### Task item
Look through the material below and copy exactly the lines from the line with "band offset VBM(Bi2Te3)" to the line with "band offset VBM(YNiBi) − VBM(BaCeO3): 3.22 eV", those two lines included.

### Task data
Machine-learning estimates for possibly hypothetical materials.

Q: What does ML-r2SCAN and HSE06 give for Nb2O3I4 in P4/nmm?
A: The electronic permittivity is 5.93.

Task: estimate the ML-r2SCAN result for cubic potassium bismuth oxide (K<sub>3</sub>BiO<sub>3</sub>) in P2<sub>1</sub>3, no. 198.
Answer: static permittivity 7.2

* * *

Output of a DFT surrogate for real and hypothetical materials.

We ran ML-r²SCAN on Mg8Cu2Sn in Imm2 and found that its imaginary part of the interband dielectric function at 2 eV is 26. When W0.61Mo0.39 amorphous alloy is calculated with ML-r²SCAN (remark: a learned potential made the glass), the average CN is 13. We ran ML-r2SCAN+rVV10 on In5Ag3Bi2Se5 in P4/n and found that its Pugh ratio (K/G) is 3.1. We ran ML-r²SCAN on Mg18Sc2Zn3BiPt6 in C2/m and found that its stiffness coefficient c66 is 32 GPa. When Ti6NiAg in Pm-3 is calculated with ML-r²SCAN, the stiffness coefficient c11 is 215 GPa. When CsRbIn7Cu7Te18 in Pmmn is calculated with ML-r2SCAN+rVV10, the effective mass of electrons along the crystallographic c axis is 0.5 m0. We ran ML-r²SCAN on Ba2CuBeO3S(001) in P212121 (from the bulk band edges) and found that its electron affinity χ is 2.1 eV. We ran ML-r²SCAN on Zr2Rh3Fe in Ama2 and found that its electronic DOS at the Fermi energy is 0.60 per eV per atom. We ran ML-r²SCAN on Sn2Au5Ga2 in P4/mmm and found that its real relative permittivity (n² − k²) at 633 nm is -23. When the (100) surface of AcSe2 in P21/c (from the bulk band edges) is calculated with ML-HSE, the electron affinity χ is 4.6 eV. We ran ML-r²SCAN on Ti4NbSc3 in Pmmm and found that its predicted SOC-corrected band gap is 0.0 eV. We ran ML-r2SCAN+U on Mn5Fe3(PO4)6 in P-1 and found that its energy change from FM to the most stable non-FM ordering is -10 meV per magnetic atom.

---

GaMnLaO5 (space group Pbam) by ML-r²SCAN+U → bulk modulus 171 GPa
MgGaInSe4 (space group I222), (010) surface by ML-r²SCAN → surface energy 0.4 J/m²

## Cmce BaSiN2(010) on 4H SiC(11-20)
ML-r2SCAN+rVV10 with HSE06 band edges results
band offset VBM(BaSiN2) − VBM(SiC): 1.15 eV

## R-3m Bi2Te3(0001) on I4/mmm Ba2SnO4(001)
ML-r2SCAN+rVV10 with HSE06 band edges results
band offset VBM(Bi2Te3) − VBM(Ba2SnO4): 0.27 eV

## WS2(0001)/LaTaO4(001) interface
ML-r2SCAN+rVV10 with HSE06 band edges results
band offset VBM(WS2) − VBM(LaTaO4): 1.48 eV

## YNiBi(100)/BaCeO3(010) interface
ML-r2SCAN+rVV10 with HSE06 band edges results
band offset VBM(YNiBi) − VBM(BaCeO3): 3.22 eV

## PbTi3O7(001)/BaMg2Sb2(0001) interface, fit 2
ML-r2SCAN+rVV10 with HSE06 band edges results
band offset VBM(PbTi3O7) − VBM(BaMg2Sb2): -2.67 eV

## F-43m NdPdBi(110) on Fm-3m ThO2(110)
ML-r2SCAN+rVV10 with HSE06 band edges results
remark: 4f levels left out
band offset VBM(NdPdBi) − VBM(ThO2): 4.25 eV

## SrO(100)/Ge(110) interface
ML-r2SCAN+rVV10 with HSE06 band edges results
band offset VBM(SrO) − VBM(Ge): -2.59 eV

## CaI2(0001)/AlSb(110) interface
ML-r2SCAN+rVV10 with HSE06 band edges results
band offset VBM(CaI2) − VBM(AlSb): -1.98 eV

### Completed task
band offset VBM(Bi2Te3) − VBM(Ba2SnO4): 0.27 eV

## WS2(0001)/LaTaO4(001) interface
ML-r2SCAN+rVV10 with HSE06 band edges results
band offset VBM(WS2) − VBM(LaTaO4): 1.48 eV

## YNiBi(100)/BaCeO3(010) interface
ML-r2SCAN+rVV10 with HSE06 band edges results
band offset VBM(YNiBi) − VBM(BaCeO3): 3.22 eV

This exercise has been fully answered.